*Work instruction*. Please count the lines below that contain the word "parameter", and reply with that number alone.

*Collected data entries*.
==========

[PBEsol] Hf2BN [P21/m]: lattice constant a = 3.304 Å, lattice parameter b = 3.151 Å, c-axis length = 9.392 Å, crystal density = 13.17 g/cm3, average nearest-neighbor distance = 2.083 Å, average distance from Hf to its 5 nearest neighbors = 2.326 Å
[PBEsol+DMFT] Co2PdNi6 [C2/m]: maximum long-time d-shell magnetic moment in the paramagnetic phase = 1.437 μB, largest instantaneous d-shell magnetic moment = 1.807 μB, ratio of the quasiparticle effective mass to the band mass = 3.089
[vdW-DF3-opt1] K2HgGeSe4 (1 0 0) surface [I-42m], film thickness 11.9 Å: electron affinity χ = 4.02 eV
[MACE-MPA-0 (machine-learned potential)] Zr4NiGa [P4/mcc]: C44 = 42.28 GPa, Γ-point frequency of the computational cell's topmost phonon branch = 190.4 cm-1, Hill-averaged Poisson ratio = 0.354, speed of sound (longitudinal, polycrystalline) = 4.707 km s⁻¹, speed of sound (shear waves, polycrystal) = 2.240 km s⁻¹, ΘD (elastic) = 278.4 K
[HSE06] Ba6HfO8 [Fm-3m], neutral native O interstitial, 30-atom simulation cell: calculated largest gap near EF = 4.074 eV, calculated E_gap (HOMO-LUMO) = 4.074 eV
[r2SCAN] SrN6 [Fddd]: calculated electronic band gap = 4.12 eV
[r2SCAN] Ti4RuNi3Si4 [Pm]: density of states N(E) averaged over approximately EF ± 0.4 eV = 0.647 states/eV per atom
[PET-OMAD-S (machine-learned potential)] YCu2Si2 [I4/mmm]: mean atomic volume = 15.3 Å^3/atom
[r2SCAN] CrPtNi6 [Fmmm]: density of states N(E) averaged over approximately EF ± 0.4 eV = 1.192 states/eV per atom, spin polarization P close to the Fermi level = -21.64 %, maximum spin magnetic moment on a single atom = 3.001 μB
[LDA] Ni3B (1 1 0) surface [I-4], film thickness 11.8 Å (remark: doubtful: it includes the strain energy of another functional's geometry): γ_surf = 2.56 J/m2
[PBEsol] IrCo [I4_1/amd]: lattice constant a = 3.618 Å, c-axis length = 7.414 Å
[PBEsol] Cd3S2Se (0 1 0) surface [Fdd2], film thickness 6.3 Å: calculated direct band gap = 1.694 eV
[r2SCAN] Zr4IrPt7Ag4 [Immm], intermediate pair (remark: doubtful): E_int of the pair (< 0 for attraction) = 0.005 eV
[CAM-B3LYP] RuAgF6 [R-3]: calculated largest gap near EF = 4.594 eV, calculated E_gap (HOMO-LUMO) = 4.594 eV, maximum spin magnetic moment on a single atom = 2.277 μB
[HSE06+D3] AsSe2 [C2]: lattice constant a = 15.21 Å, lattice parameter b = 4.244 Å, c-axis length = 12.18 Å, crystal density = 4.677 g/cm3, average nearest-neighbor distance = 2.366 Å, conventional unit cell angle β = 122.8 deg
[rMS-RPBEl] hexagonal Co2P, Au replacing Co (4-fold site), 1/18 substitution: density of states N(E) averaged over approximately EF ± 0.4 eV = 0.562 states/eV per atom, spin polarization P close to the Fermi level = -46.26 %, cell spin magnetic moment = 7.906 μB, maximum spin magnetic moment on a single atom = 1.138 μB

==========

*Solved problem*. 2